WHAT TO PRODUCE: For this exercise, please reproduce the records below word for word, from the first line through the line with "MnNi$_3$Pd & I4mm".

(Collected data entries)
+ + + + +

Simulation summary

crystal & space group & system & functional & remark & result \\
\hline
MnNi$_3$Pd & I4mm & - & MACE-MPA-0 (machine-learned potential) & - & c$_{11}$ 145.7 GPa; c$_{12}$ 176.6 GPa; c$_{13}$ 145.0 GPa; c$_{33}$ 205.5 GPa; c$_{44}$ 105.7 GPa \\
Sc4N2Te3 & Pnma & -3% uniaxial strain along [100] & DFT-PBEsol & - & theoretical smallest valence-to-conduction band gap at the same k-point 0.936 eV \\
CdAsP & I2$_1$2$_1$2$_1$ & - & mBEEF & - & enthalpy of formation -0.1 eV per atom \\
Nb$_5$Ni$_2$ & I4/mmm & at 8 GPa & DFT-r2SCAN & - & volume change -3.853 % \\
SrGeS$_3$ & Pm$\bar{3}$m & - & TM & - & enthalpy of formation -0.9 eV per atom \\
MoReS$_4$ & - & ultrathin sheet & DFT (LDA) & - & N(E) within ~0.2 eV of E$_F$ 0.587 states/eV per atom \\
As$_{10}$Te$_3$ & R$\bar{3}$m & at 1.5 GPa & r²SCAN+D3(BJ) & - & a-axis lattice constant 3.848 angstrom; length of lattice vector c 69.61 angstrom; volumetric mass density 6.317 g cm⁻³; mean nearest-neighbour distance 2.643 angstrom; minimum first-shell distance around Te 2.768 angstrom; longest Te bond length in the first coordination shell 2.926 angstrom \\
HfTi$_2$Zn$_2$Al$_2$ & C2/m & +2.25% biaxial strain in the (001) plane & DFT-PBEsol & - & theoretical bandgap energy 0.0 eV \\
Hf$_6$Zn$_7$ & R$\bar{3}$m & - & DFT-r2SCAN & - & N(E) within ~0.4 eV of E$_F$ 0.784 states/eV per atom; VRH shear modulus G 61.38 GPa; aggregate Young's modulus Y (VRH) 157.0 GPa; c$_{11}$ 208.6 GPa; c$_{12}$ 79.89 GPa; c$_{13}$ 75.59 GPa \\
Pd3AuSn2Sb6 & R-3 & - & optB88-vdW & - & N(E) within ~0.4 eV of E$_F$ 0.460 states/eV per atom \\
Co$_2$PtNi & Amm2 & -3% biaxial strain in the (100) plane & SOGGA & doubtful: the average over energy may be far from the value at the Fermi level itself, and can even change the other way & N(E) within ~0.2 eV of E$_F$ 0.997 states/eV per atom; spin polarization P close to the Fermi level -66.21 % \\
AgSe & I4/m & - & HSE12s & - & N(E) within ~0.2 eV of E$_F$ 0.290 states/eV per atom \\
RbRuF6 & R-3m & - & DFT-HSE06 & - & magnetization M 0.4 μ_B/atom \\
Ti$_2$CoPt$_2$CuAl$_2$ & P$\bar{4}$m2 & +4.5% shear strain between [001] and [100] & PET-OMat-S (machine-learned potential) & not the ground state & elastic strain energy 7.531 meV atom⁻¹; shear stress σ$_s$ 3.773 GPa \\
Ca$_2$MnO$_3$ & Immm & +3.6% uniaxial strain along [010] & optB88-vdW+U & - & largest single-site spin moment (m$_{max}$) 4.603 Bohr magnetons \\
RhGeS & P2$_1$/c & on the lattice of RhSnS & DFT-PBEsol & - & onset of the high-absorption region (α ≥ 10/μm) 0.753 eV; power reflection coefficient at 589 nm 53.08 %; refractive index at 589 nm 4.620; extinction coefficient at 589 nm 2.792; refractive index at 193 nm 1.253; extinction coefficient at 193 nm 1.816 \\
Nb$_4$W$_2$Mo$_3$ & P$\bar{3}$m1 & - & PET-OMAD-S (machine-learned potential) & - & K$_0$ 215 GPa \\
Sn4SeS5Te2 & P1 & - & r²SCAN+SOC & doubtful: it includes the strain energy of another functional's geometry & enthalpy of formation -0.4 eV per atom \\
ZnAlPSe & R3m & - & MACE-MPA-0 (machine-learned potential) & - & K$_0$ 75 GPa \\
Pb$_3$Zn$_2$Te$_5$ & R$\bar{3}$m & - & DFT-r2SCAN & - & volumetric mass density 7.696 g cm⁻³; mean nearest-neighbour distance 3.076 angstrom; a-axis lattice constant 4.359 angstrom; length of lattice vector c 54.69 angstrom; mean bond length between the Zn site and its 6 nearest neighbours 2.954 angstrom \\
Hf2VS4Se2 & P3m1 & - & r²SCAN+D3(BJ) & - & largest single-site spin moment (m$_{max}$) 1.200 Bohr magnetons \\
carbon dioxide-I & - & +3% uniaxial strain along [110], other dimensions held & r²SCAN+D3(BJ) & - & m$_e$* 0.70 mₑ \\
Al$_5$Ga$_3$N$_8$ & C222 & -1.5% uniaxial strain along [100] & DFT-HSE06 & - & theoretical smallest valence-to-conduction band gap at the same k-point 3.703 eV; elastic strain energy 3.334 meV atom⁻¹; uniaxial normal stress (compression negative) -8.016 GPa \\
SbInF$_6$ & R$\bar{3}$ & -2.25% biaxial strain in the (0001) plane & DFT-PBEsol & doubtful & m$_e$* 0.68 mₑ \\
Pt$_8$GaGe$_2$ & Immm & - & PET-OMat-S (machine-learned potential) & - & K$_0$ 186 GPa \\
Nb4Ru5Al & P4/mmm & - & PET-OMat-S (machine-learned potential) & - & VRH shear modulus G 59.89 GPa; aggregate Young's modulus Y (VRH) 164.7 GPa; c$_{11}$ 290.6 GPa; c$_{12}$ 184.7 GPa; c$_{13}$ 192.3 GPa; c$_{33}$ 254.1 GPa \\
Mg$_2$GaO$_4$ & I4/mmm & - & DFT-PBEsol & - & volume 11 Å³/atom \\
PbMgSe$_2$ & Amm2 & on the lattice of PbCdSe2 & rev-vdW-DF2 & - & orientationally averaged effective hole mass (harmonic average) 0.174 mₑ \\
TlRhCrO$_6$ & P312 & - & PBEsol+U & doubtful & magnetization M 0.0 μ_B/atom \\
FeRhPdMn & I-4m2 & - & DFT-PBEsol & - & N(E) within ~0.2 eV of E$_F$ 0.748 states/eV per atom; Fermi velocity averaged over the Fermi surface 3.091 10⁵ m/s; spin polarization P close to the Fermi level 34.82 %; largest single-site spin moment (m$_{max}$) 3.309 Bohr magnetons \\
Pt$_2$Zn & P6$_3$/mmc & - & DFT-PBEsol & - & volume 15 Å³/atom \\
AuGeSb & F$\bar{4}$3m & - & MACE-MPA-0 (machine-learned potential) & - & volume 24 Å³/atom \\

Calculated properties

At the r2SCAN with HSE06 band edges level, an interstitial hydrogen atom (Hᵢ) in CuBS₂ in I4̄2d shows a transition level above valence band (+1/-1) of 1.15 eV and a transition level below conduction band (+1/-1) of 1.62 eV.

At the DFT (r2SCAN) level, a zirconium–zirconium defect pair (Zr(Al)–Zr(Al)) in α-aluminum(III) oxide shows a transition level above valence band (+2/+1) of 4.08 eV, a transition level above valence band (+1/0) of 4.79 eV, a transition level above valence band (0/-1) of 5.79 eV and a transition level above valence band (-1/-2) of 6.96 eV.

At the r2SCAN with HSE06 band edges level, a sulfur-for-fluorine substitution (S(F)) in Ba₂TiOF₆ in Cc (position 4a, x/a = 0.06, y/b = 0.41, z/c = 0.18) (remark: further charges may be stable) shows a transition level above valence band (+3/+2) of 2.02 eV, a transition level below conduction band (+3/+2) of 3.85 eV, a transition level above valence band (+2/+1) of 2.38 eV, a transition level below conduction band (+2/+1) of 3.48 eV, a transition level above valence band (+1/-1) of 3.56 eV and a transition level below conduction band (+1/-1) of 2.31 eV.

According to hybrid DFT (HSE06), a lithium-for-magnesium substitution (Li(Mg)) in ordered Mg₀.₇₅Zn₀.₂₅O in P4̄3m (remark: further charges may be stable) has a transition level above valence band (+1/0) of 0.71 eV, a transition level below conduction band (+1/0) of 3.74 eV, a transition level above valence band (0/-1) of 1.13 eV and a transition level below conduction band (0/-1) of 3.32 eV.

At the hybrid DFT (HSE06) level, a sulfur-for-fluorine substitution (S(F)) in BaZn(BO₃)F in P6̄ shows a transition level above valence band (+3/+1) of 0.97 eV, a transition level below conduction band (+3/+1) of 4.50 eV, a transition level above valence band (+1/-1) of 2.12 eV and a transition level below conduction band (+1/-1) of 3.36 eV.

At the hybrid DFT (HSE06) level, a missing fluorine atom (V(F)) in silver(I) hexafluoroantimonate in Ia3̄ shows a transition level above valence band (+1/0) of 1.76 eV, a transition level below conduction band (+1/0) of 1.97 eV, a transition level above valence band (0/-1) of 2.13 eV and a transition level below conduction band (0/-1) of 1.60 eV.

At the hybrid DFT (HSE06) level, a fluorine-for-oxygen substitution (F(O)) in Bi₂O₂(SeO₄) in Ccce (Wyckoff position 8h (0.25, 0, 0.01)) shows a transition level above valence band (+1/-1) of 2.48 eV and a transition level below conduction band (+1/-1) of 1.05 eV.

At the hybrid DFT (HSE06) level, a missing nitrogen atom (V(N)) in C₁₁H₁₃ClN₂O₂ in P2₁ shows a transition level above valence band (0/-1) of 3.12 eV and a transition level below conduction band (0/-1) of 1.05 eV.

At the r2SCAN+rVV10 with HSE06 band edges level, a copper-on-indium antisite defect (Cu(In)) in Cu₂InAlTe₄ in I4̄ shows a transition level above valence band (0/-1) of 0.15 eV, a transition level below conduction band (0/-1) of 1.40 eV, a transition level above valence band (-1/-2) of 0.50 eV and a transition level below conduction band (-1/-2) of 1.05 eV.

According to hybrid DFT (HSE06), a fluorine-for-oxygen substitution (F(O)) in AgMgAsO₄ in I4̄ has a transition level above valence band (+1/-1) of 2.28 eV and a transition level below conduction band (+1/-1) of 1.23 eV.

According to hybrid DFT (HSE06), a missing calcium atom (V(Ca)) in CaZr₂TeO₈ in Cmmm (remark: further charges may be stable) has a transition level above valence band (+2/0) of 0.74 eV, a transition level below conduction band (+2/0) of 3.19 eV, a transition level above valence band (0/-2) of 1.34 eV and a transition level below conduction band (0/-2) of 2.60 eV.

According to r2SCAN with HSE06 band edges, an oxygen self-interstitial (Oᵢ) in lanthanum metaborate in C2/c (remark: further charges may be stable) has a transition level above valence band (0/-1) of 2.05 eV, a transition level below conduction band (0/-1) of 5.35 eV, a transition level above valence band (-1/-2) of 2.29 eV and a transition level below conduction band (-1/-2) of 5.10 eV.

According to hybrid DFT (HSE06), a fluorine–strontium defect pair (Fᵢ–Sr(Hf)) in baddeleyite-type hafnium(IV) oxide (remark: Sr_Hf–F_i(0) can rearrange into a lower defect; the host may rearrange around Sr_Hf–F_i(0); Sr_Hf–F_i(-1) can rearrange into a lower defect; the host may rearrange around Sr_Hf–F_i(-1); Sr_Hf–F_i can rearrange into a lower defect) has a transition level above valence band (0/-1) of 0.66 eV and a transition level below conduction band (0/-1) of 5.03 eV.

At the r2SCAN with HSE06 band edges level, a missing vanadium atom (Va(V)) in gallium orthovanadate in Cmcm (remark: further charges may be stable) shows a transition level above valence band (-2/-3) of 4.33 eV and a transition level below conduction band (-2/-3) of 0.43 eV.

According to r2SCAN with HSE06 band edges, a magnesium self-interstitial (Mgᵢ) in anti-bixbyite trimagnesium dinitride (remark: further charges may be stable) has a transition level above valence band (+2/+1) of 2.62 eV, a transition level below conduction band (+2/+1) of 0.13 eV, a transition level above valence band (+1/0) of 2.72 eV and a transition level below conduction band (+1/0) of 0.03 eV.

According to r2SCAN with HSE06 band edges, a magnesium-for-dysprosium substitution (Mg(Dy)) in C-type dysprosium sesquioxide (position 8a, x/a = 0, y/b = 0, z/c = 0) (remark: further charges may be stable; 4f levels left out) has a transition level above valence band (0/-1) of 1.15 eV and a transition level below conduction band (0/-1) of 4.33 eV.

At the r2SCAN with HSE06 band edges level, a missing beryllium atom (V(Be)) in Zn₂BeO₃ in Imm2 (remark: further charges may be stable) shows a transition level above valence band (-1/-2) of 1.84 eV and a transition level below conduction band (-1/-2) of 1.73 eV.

+ + + + +

EXERCISE SOLUTION:
Simulation summary

crystal & space group & system & functional & remark & result \\
\hline
MnNi$_3$Pd & I4mm & - & MACE-MPA-0 (machine-learned potential) & - & c$_{11}$ 145.7 GPa; c$_{12}$ 176.6 GPa; c$_{13}$ 145.0 GPa; c$_{33}$ 205.5 GPa; c$_{44}$ 105.7 GPa \\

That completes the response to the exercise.